▶ _Your assignment_:
Where does the string "along" occur in the records below? Copy every line that holds it.

Excerpted records below:

Simulation summary

When an In atom (neighbours O at 2.08, 2.18, 2.20, 2.31 and 2.34 Å; H at 1.81 Å; nearest metal Ga at 3.10 Å; 1.81 Å from the defect) at an O vacancy holding one H (charge +1; as H on metal; the missing O was bonded to 3 In; nearest metals In at 2.0 Å, In at 2.2 Å, In at 2.5 Å, Ga at 3.4 Å and In at 3.4 Å) in amorphous In-Ga oxide (In:Ga = 1:1) is calculated with HSE06 on r²SCAN geometries (remark: such values missed their lab check, which had only other elements; a learned potential made the glass), the QCC C_Q for In-115 is -212 MHz and the EFG asymmetry parameter η is 0.54.

When a Ga atom (neighbours O at 1.88, 1.90, 1.95 and 2.01 Å; H at 1.67 Å; nearest metal In at 2.95 Å; 1.67 Å from the defect) at an O vacancy holding two H (charge 0; as two H on metals; the missing O was bonded to 2 In, 1 Ga and 1 Zn; nearest metals Ga at 2.1 Å, In at 2.2 Å, Zn at 2.3 Å, In at 2.5 Å and Zn at 3.2 Å) in amorphous InGaZnO4 is calculated with LAK ΔSCF on r²SCAN geometries (remark: not checked against measurements; a learned potential made the glass), the Ga 2p BE shift vs. mean Ga BE of the defect-free film is 0.09 eV.

We ran r²SCAN+rVV10 on the etch step (*C)3SiH + OH(g) → (*C)3Si• + H2O(g) (OH• taking H) on H-covered 4H-SiC(0001) with one adatom bound to each topmost Si (simulation cell of 0.98 nm²) (remark: this method missed its lab check on barriers; a lower path may exist; no saddle was found; on the hexagonally stacked one of this polytype's two terraces; semilocal DFT tends to lower or remove radicals' barriers) and found that its reaction barrier relative to the initial structure of the pathway is 0.00 eV and its effective barrier (largest energy rise from an earlier to a later state along the pathway, including desorption) is 0.16 eV.

We ran optB88-vdW//r²SCAN+rVV10 on the reaction Hf(OtBu)4 → Hf(OtBu)3* + OtBu* (Hf(OtBu)4 = tetrakis(tert-butoxo)hafnium) at a full inhibitor layer of pyridine (bound by pyridine → C5H4N* + ½ H2; 4.7 per nm²) on clean copper (111) surface (A = 1.48 nm² per cell) (remark: not checked against measurements; a surface atom is drawn up, over an unknown barrier; from a constrained structure, not a true saddle) and found that its apparent activation energy relative to the separated reactants is 2.79 eV, its activation barrier from the adsorbed state is 3.96 eV and its ΔE‡ shift of the TS level by the inhibitor (inhibited − uninhibited, best site on each) is 3.55 eV.

When a complex of a substitutional magnesium impurity at the gallium site and a substitutional boron impurity at the gallium site (MgGa–BGa) in gallium nitride (charge -1, C1 symmetry, local vibrational mode: the highest of 8) is calculated with HSE06 at r²SCAN's lattice, the harmonic vibrational wavenumber is 821 1/cm.

When the gas-phase ion-pair formation e⁻ + AlCl(OtBu) → Al(OtBu)⁺ + Cl⁻ + e⁻ is calculated with CCSD(T)//ωB97X-D3(BJ) (remark: not checked against measurements), the 0 K thermochemical limit for the reaction is 7.95 eV.

We ran DFT-r2SCAN on HfO2:Eu (Pca2₁, 12.5% cation-site substitution, 3.12% of O sites vacant for charge balance) (fully relaxed, one Hf28Eu4O62 special quasirandom structure (SQS), single-domain, x_1 along the long axis and x_3 along P, with P referenced to fluorite) (remark: not checked against measurements) and found that its elastic constant C44 is 79 GPa, its elastic constant C55 is 60 GPa and its elastic constant C66 is 102 GPa.

When the F_O defect in amorphous Ga2O3 (3-fold O site, pre-defect bonds to Ga of 1.83/1.93/1.95 Å) is calculated with DFT-r2SCAN (remark: a learned potential made the glass; not checked against measurements; one site in one model), the E_CBM - E(−1/+1) is -0.61 eV.

When the reaction Co(CH3NC(CH2)NCH3)(Me-amd)* → Co(Me-amd)* + CH3NC(CH2)NCH3* on Si-terminated CoSi2(111) (Me-amd: N,N'-dimethylacetamidinate) is calculated with RPBE//rev-vdW-DF2 (remark: this method puts whole depositions too far uphill), the energy of reaction with all species adsorbed separately is -0.92 eV.

We ran ωB97X-D3(BJ) on gaseous ZnCl(NEtMe) (name: chloro(ethylmethylamido)zinc) and found that its Zn partial atomic charge (Hirshfeld) is 0.53 e, its Cl partial atomic charge (Hirshfeld) is -0.31 e and its Hirshfeld charge on the NEtMe ligand is -0.21 e.

When the reaction GeH2(g) + Cl* → GeH2Cl* (insertion in a surface bond) at a surface Si atom on Si(001)-(2×1)-Cl surface (A = 2.36 nm² per surface cell) is calculated with RPBE//r²SCAN+rVV10 (remark: not checked against measurements), the activation energy from the adsorbed state is 0.02 eV, the TS energy vs. separated reactants is 0.32 eV, the E_a,rev is 1.16 eV and the E_a,overall (largest energy increase from any state to a later one) is 0.32 eV.

We ran r²SCAN+rVV10 on adsorbed H2O2 on an unsupported WSe2 monolayer (not dissociated, surface concentration 0.66E14 cm-2) and found that its shortest H-bond distance r(H···Se), adsorbate O-H donor is 2.68 Å, its largest change in O–H bond distance upon adsorption is 0.004 Å and its largest change in O-O bond length on adsorption is -0.002 Å.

End of Excerpted records.

▶ _Answer to this problem_:
We ran r²SCAN+rVV10 on the etch step (*C)3SiH + OH(g) → (*C)3Si• + H2O(g) (OH• taking H) on H-covered 4H-SiC(0001) with one adatom bound to each topmost Si (simulation cell of 0.98 nm²) (remark: this method missed its lab check on barriers; a lower path may exist; no saddle was found; on the hexagonally stacked one of this polytype's two terraces; semilocal DFT tends to lower or remove radicals' barriers) and found that its reaction barrier relative to the initial structure of the pathway is 0.00 eV and its effective barrier (largest energy rise from an earlier to a later state along the pathway, including desorption) is 0.16 eV.
We ran DFT-r2SCAN on HfO2:Eu (Pca2₁, 12.5% cation-site substitution, 3.12% of O sites vacant for charge balance) (fully relaxed, one Hf28Eu4O62 special quasirandom structure (SQS), single-domain, x_1 along the long axis and x_3 along P, with P referenced to fluorite) (remark: not checked against measurements) and found that its elastic constant C44 is 79 GPa, its elastic constant C55 is 60 GPa and its elastic constant C66 is 102 GPa.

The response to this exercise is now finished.